Your instructions = Give an exact copy of the lines of the records below, starting at the line containing "Au 1.764 1.345 15.044" and running to the end.

===== Given data

Relaxed structures: Fm-3m Au(100) on Fm-3m CrN(100)

2 cells of Au(100) on 1 of CrN(100), with [011] along [011]; the film is strained by +2.7% and −0.9% in the plane and −1.7% along its normal. The learned potential PET-MAD placed the film on the substrate, for up to three pairs of terminations. DFT then relaxed up to 6 Å on each side of the interface, with the rest of the substrate held and the rest of the film rigid, and the same atoms of each slab alone.

The strained slab of Fm-3m Au(100) alone (Au12), relaxed in r2SCAN+rVV10:
12
Lattice="2.9853 0 0 0 5.7655 0 0 0 24" pbc="T T F"
Au 1.767 1.352 6.993
Au 1.767 4.234 6.993
Au 0.274 2.793 8.971
Au 0.274 5.676 8.971
Au 1.767 1.352 10.993
Au 1.767 4.235 10.993
Au 0.275 2.794 13.011
Au 0.275 5.676 13.011
Au 1.764 1.345 15.044
Au 1.764 4.227 15.044
Au 0.273 2.788 17.045
Au 0.273 5.67 17.045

==========

Task solution =
Au 1.764 1.345 15.044
Au 1.764 4.227 15.044
Au 0.273 2.788 17.045
Au 0.273 5.67 17.045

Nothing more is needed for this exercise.